→ **WHAT THE EXERCISE ASKS**:
Produce word for word the lines of the data below running from the one that has "non-crystalline Ga-La-O (cation" to the one that has "glass | 9.32 |", inclusive, and no others.
━━━━━━━━━━━━━━━━━━━━━━━━━━━━━━
# Neural-network predictions for possibly hypothetical materials

| compound | method | remark | density (d) [g/cm³] |
|---|---|---|---|
| amorphous Si44P24Zn20Al12 oxide | ML-r2SCAN+rVV10 | a learned potential made the glass | 2.73 |
| a-Cu-Al-Zr (37 at.% Al and 5 at.% Zr, balance Cu) | ML-r2SCAN | a learned potential made the glass | 6.28 |
| amorphous Sb58Hf42 oxide | ML-r2SCAN+rVV10 | a learned potential made the glass | 7.09 |
| non-crystalline Se-Zr-Te (17 at.% Zr and 10 at.% Te, balance Se) | ML-r2SCAN+rVV10 | a learned potential made the glass | 4.73 |
| non-crystalline Ge-Se-Si (29 at.% Se and 28 at.% Si, balance Ge) | ML-r2SCAN+rVV10 | a learned potential made the glass | 4.25 |
| non-crystalline lanthanum hafnium oxide (La₀.₈₇Hf₀.₁₃O₁.₅₆₅) | ML-r2SCAN+rVV10 | a learned potential made the glass | 6.63 |
| non-crystalline aluminum titanium oxide (Ti/(Al+Ti) = 0.44) | ML-r2SCAN+rVV10 | a learned potential made the glass | 3.56 |
| non-crystalline silicon tantalum oxide (Ta/(Si+Ta) = 0.31) | ML-r2SCAN+rVV10 | a learned potential made the glass | 3.91 |
| amorphous Hf52Si41Al7 oxynitride with 50% N | ML-r2SCAN+rVV10 | a learned potential made the glass | 6.87 |
| amorphous Ta oxynitride with 37% N | ML-r2SCAN+rVV10 | a learned potential made the glass | 8.69 |
| non-crystalline tin zinc hafnium oxide (Zn/(Sn+Zn+Hf) = 0.17, Hf/(Sn+Zn+Hf) = 0.14) | ML-r2SCAN+rVV10 | a learned potential made the glass | 6.91 |
| non-crystalline potassium aluminum zirconium oxide (Al/(K+Al+Zr) = 0.4, Zr/(K+Al+Zr) = 0.19) | ML-r2SCAN+rVV10 | a learned potential made the glass | 3.13 |
| non-crystalline hafnium titanium lanthanum oxide (Ti/(Hf+Ti+La) = 0.42, La/(Hf+Ti+La) = 0.12) | ML-r2SCAN+rVV10 | a learned potential made the glass | 6.85 |
| non-crystalline Te-Hf-Zr-O (cation ratio Te:Hf:Zr = 77:13:10) | ML-r2SCAN+rVV10 | a learned potential made the glass | 5.83 |
| non-crystalline zinc tungsten germanium oxide (W/(Zn+W+Ge) = 0.14, Ge/(Zn+W+Ge) = 0.14) | ML-r2SCAN+rVV10 | a learned potential made the glass | 5.75 |
| amorphous As43Te57 | ML-r2SCAN+rVV10 | a learned potential made the glass | 5.39 |
| non-crystalline Ga-La-O (cation ratio Ga:La = 86:14) | ML-r2SCAN+rVV10 | a learned potential made the glass | 5.39 |
| non-crystalline hafnium titanium magnesium aluminum oxide (Ti/(Hf+Ti+Mg+Al) = 0.2, Mg/(Hf+Ti+Mg+Al) = 0.11, Al/(Hf+Ti+Mg+Al) = 0.06) | ML-r2SCAN+rVV10 | a learned potential made the glass | 7.67 |
| non-crystalline HfSrCaON (28.2 at.% Hf, 7.5 at.% Sr, 3.5 at.% Ca, 47.4 at.% O and 13.4 at.% N) | ML-r2SCAN+rVV10 | a learned potential made the glass | 8.03 |
| non-crystalline Te-Ga (17 at.% Ga, balance Te) | ML-r2SCAN+rVV10 | a learned potential made the glass | 5.54 |
| amorphous La64Hf31Zr5 oxide | ML-r2SCAN+rVV10 | a learned potential made the glass | 7.11 |
| amorphous Ca81Ti13B6 | ML-r2SCAN | a learned potential made the glass | 2.05 |
| amorphous Si65Al20B15 oxide | ML-r2SCAN+rVV10 | a learned potential made the glass | 2.24 |
| non-crystalline boron tellurium oxide (Te/(B+Te) = 0.44) | ML-r2SCAN+rVV10 | a learned potential made the glass | 4.10 |
| amorphous Co63Ta25Ti12 oxide | ML-r2SCAN+rVV10 | a learned potential made the glass | 6.29 |
| non-crystalline Te-As-Se (31 at.% As and 26 at.% Se, balance Te) | ML-r2SCAN+rVV10 | a learned potential made the glass | 5.10 |
| non-crystalline SiZrBCaON (26 at.% Si, 5.3 at.% Zr, 4.1 at.% B, 2.3 at.% Ca, 44.9 at.% O and 17.4 at.% N) | ML-r2SCAN+rVV10 | a learned potential made the glass | 2.91 |
| non-crystalline HfLuAlON (28.2 at.% Hf, 6.9 at.% Lu, 5.2 at.% Al, 29.8 at.% O and 29.8 at.% N) | ML-r2SCAN+rVV10 | a learned potential made the glass | 9.32 |
| non-crystalline Zr-Hf-Te-O (cation ratio Zr:Hf:Te = 48:36:16) | ML-r2SCAN+rVV10 | a learned potential made the glass | 6.81 |
| non-crystalline Te-As-Se (32 at.% As and 15 at.% Se, balance Te) | ML-r2SCAN+rVV10 | a learned potential made the glass | 5.26 |
| non-crystalline HfYAlON (19.5 at.% Hf, 14.6 at.% Y, 7.5 at.% Al, 31 at.% O and 27.5 at.% N) | ML-r2SCAN+rVV10 | a learned potential made the glass | 7.18 |
| amorphous Ta41Hf27In19Al13 oxide | ML-r2SCAN+rVV10 | a learned potential made the glass | 7.70 |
━━━━━━━━━━━━━━━━━━━━━━━━━━━━━━
→ **WRITTEN SOLUTION**:
| non-crystalline Ga-La-O (cation ratio Ga:La = 86:14) | ML-r2SCAN+rVV10 | a learned potential made the glass | 5.39 |
| non-crystalline hafnium titanium magnesium aluminum oxide (Ti/(Hf+Ti+Mg+Al) = 0.2, Mg/(Hf+Ti+Mg+Al) = 0.11, Al/(Hf+Ti+Mg+Al) = 0.06) | ML-r2SCAN+rVV10 | a learned potential made the glass | 7.67 |
| non-crystalline HfSrCaON (28.2 at.% Hf, 7.5 at.% Sr, 3.5 at.% Ca, 47.4 at.% O and 13.4 at.% N) | ML-r2SCAN+rVV10 | a learned potential made the glass | 8.03 |
| non-crystalline Te-Ga (17 at.% Ga, balance Te) | ML-r2SCAN+rVV10 | a learned potential made the glass | 5.54 |
| amorphous La64Hf31Zr5 oxide | ML-r2SCAN+rVV10 | a learned potential made the glass | 7.11 |
| amorphous Ca81Ti13B6 | ML-r2SCAN | a learned potential made the glass | 2.05 |
| amorphous Si65Al20B15 oxide | ML-r2SCAN+rVV10 | a learned potential made the glass | 2.24 |
| non-crystalline boron tellurium oxide (Te/(B+Te) = 0.44) | ML-r2SCAN+rVV10 | a learned potential made the glass | 4.10 |
| amorphous Co63Ta25Ti12 oxide | ML-r2SCAN+rVV10 | a learned potential made the glass | 6.29 |
| non-crystalline Te-As-Se (31 at.% As and 26 at.% Se, balance Te) | ML-r2SCAN+rVV10 | a learned potential made the glass | 5.10 |
| non-crystalline SiZrBCaON (26 at.% Si, 5.3 at.% Zr, 4.1 at.% B, 2.3 at.% Ca, 44.9 at.% O and 17.4 at.% N) | ML-r2SCAN+rVV10 | a learned potential made the glass | 2.91 |
| non-crystalline HfLuAlON (28.2 at.% Hf, 6.9 at.% Lu, 5.2 at.% Al, 29.8 at.% O and 29.8 at.% N) | ML-r2SCAN+rVV10 | a learned potential made the glass | 9.32 |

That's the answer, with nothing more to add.